**Task:** Retype the range from the line holding "crystalline AlIr on" to the last line of the listing, inclusive, exactly as it appears and with nothing else.

<<<<

ML estimates for possibly hypothetical materials:

compound  method  remark  WF_eff [eV]
Pt₃Bi on a-ZrO₂, interfacial oxygen 7 nm⁻²  ML-r2SCAN meta-GGA  a learned potential made the glass; this method failed a lab check  5.61
crystalline MoHf on amorphous HfSiO4 with 4.5 O/nm² between them  ML-r2SCAN meta-GGA  a learned potential made the glass; this method failed a lab check  4.08
Ru₃Cr on a-HfO₂, interfacial oxygen 2 nm⁻²  ML-r2SCAN meta-GGA  a learned potential made the glass; this method failed a lab check  4.43
Zn₃Ti on a-ZrO₂  ML-r2SCAN meta-GGA  a learned potential made the glass; this method failed a lab check  3.85
crystalline HfTaC₂ on a-HfO₂  ML-r2SCAN meta-GGA  a learned potential made the glass; this method failed a lab check  3.87
largely disordered Ir₃Pb on a-Al₂O₃  ML-r2SCAN meta-GGA  a learned potential made the glass; this method failed a lab check  4.60
MgMo on a-ZrO₂, interfacial oxygen 4.5 nm⁻²  ML-r2SCAN meta-GGA  a learned potential made the glass; this method failed a lab check  3.58
CuW on a-Al₂O₃, interfacial oxygen 7 nm⁻²  ML-r2SCAN meta-GGA  a learned potential made the glass; this method failed a lab check  5.15
Ag₃In on a-SiO₂  ML-r2SCAN meta-GGA  a learned potential made the glass; this method failed a lab check  4.00
GaAu on amorphous SiO2  ML-r2SCAN meta-GGA  a learned potential made the glass; this method failed a lab check  4.32
NbSc on a-Al₂O₃  ML-r2SCAN meta-GGA  a learned potential made the glass; this method failed a lab check  3.49
Rh₃Lu on a-Al₂O₃  ML-r2SCAN meta-GGA  a learned potential made the glass; this method failed a lab check  4.23
Pt₃Bi on a-Al₂O₃, interfacial oxygen 2 nm⁻²  ML-r2SCAN meta-GGA  a learned potential made the glass; this method failed a lab check  5.08
crystalline AlIr on amorphous HfSiO4 with 7 O/nm² between them  ML-r2SCAN meta-GGA  a learned potential made the glass; this method failed a lab check  4.89
PtTa on a-Al₂O₃  ML-r2SCAN meta-GGA  a learned potential made the glass; this method failed a lab check  4.31
Mo₃Sn on a-HfO₂  ML-r2SCAN meta-GGA  a learned potential made the glass; this method failed a lab check  4.08
crystalline AgCd on amorphous HfO2  ML-r2SCAN meta-GGA  a learned potential made the glass; this method failed a lab check  4.12
crystalline NbAlN₂ on a-HfO₂, interfacial oxygen 7 nm⁻²  ML-r2SCAN meta-GGA  a learned potential made the glass; this method failed a lab check  4.60
W3Fe on amorphous ZrO2  ML-r2SCAN meta-GGA  a learned potential made the glass; this method failed a lab check  4.09
crystalline Ta3MoN4 on amorphous ZrO2  ML-r2SCAN meta-GGA  a learned potential made the glass; this method failed a lab check  4.44
Y₃Ir on a-SiO₂  ML-r2SCAN meta-GGA  a learned potential made the glass; this method failed a lab check  3.15
Y3Bi on amorphous ZrO2  ML-r2SCAN meta-GGA  a learned potential made the glass; this method failed a lab check  3.54
AlSn on a-HfSiO₄  ML-r2SCAN meta-GGA  a learned potential made the glass; this method failed a lab check  4.14
Tc₃Mo on a-ZrO₂  ML-r2SCAN meta-GGA  a learned potential made the glass; this method failed a lab check  4.17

>>>>

**Written answer:**
crystalline AlIr on amorphous HfSiO4 with 7 O/nm² between them  ML-r2SCAN meta-GGA  a learned potential made the glass; this method failed a lab check  4.89
PtTa on a-Al₂O₃  ML-r2SCAN meta-GGA  a learned potential made the glass; this method failed a lab check  4.31
Mo₃Sn on a-HfO₂  ML-r2SCAN meta-GGA  a learned potential made the glass; this method failed a lab check  4.08
crystalline AgCd on amorphous HfO2  ML-r2SCAN meta-GGA  a learned potential made the glass; this method failed a lab check  4.12
crystalline NbAlN₂ on a-HfO₂, interfacial oxygen 7 nm⁻²  ML-r2SCAN meta-GGA  a learned potential made the glass; this method failed a lab check  4.60
W3Fe on amorphous ZrO2  ML-r2SCAN meta-GGA  a learned potential made the glass; this method failed a lab check  4.09
crystalline Ta3MoN4 on amorphous ZrO2  ML-r2SCAN meta-GGA  a learned potential made the glass; this method failed a lab check  4.44
Y₃Ir on a-SiO₂  ML-r2SCAN meta-GGA  a learned potential made the glass; this method failed a lab check  3.15
Y3Bi on amorphous ZrO2  ML-r2SCAN meta-GGA  a learned potential made the glass; this method failed a lab check  3.54
AlSn on a-HfSiO₄  ML-r2SCAN meta-GGA  a learned potential made the glass; this method failed a lab check  4.14
Tc₃Mo on a-ZrO₂  ML-r2SCAN meta-GGA  a learned potential made the glass; this method failed a lab check  4.17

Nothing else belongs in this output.